**Task objective:** Among the lines below, a stretch begins at the one with "Ba 5.204 6.983 17.492" and ends at the one with "F 0.477 11.077 25.539". Repeat that stretch exactly, ends included.

[Stored data]
==============================

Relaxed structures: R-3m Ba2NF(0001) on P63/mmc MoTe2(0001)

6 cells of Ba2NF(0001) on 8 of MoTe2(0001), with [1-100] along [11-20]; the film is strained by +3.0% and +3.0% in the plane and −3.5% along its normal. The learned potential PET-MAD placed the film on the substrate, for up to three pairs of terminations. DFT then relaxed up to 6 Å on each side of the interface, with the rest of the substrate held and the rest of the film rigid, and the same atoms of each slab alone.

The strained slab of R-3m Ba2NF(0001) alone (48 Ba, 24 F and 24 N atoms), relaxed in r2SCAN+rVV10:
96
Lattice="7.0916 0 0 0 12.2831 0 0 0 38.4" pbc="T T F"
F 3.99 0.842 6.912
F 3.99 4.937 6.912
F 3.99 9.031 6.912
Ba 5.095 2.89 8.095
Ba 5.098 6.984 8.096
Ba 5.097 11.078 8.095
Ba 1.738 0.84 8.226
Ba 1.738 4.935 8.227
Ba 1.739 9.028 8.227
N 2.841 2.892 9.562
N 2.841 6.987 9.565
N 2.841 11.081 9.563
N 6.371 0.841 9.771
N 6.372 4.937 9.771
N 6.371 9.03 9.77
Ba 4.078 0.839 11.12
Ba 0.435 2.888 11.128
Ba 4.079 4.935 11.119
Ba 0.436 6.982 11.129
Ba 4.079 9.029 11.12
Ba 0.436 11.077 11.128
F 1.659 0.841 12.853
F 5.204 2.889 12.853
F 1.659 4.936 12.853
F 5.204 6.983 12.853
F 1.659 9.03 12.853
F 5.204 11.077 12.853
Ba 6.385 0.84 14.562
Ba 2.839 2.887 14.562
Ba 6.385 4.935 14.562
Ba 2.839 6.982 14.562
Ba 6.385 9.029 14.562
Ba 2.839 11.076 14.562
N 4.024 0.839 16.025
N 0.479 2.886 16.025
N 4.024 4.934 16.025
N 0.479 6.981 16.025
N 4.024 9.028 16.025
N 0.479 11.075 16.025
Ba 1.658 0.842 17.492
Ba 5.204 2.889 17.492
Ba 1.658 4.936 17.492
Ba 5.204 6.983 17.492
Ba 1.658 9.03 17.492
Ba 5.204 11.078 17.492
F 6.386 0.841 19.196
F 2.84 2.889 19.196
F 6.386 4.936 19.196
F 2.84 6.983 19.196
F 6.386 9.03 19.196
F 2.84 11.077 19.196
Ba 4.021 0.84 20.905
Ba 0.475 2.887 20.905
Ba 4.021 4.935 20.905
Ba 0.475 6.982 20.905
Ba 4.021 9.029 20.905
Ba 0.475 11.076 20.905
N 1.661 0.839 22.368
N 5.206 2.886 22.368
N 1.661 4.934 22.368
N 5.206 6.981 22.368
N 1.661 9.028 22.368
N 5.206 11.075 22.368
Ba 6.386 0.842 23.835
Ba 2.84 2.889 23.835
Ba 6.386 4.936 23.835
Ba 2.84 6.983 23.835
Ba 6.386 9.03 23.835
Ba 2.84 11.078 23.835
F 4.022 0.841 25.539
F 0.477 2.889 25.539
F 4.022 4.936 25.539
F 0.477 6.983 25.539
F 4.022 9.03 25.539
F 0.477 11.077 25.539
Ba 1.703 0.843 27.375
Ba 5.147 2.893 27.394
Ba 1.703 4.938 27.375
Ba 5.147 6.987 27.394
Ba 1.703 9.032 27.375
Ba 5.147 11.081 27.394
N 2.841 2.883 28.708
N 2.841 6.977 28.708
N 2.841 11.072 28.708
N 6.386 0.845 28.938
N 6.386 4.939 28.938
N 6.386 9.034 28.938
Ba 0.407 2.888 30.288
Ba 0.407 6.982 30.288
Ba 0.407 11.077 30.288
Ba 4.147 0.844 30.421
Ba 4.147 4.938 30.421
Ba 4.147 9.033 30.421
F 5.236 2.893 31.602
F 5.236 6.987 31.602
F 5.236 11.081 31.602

==============================

**Task solution:**
Ba 5.204 6.983 17.492
Ba 1.658 9.03 17.492
Ba 5.204 11.078 17.492
F 6.386 0.841 19.196
F 2.84 2.889 19.196
F 6.386 4.936 19.196
F 2.84 6.983 19.196
F 6.386 9.03 19.196
F 2.84 11.077 19.196
Ba 4.021 0.84 20.905
Ba 0.475 2.887 20.905
Ba 4.021 4.935 20.905
Ba 0.475 6.982 20.905
Ba 4.021 9.029 20.905
Ba 0.475 11.076 20.905
N 1.661 0.839 22.368
N 5.206 2.886 22.368
N 1.661 4.934 22.368
N 5.206 6.981 22.368
N 1.661 9.028 22.368
N 5.206 11.075 22.368
Ba 6.386 0.842 23.835
Ba 2.84 2.889 23.835
Ba 6.386 4.936 23.835
Ba 2.84 6.983 23.835
Ba 6.386 9.03 23.835
Ba 2.84 11.078 23.835
F 4.022 0.841 25.539
F 0.477 2.889 25.539
F 4.022 4.936 25.539
F 0.477 6.983 25.539
F 4.022 9.03 25.539
F 0.477 11.077 25.539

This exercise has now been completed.